→ **Task instructions**
Beneath this line are the data; copy exactly the part of them that opens with the line containing "Answer: ε_∞ 3.84" and closes with the line containing "Answer: E_vac − E_F 4.96 eV", and only that part.

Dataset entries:
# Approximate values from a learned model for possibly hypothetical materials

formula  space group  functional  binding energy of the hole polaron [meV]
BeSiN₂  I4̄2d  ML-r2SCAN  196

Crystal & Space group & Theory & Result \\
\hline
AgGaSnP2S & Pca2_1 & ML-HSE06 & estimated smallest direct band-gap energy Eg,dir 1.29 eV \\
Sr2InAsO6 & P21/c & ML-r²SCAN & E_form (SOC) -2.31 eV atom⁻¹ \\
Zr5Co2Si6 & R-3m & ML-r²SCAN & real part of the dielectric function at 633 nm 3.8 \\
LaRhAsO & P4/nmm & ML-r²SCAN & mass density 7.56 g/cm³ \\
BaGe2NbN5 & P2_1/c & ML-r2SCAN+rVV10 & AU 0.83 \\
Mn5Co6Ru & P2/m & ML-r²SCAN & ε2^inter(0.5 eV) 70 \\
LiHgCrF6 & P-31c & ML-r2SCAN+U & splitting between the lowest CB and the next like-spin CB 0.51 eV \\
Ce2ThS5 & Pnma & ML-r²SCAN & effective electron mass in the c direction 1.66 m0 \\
...
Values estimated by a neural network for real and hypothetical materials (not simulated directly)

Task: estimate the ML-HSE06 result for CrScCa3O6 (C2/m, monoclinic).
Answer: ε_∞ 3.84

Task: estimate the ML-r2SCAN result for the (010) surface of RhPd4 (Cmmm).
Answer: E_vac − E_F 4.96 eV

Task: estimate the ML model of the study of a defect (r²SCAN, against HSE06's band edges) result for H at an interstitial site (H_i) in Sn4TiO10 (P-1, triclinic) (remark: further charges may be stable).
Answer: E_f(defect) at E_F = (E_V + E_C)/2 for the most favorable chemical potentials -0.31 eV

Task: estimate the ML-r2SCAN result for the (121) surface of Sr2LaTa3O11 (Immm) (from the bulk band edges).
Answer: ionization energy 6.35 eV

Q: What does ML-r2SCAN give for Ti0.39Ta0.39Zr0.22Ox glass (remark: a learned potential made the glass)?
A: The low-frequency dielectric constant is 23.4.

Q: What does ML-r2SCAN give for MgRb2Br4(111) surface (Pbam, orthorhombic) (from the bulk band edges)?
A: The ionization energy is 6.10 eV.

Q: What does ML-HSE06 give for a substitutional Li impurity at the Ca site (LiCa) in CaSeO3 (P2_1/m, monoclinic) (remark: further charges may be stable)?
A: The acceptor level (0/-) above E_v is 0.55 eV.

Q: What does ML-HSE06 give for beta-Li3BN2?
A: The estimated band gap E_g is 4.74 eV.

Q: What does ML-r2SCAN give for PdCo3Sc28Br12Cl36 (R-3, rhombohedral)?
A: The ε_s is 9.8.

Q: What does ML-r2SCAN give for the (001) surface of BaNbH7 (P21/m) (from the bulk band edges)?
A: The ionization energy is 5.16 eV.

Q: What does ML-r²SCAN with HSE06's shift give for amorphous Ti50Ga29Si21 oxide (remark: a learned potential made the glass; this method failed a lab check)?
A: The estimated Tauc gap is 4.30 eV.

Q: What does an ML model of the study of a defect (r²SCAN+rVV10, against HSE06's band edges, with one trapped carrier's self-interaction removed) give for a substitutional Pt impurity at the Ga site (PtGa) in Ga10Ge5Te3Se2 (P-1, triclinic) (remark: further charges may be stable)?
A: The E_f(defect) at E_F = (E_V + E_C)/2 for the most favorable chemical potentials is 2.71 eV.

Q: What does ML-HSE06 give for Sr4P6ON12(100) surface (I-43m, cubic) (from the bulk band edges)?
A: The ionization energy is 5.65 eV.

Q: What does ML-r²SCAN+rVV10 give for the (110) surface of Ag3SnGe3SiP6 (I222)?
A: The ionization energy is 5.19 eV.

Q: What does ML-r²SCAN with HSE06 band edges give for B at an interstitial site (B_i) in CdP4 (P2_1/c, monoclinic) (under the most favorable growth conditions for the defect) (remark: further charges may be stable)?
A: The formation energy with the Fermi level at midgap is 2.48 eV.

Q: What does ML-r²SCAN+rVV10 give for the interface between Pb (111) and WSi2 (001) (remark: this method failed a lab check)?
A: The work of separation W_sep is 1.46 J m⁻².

→ **Task response**
Answer: ε_∞ 3.84

Task: estimate the ML-r2SCAN result for the (010) surface of RhPd4 (Cmmm).
Answer: E_vac − E_F 4.96 eV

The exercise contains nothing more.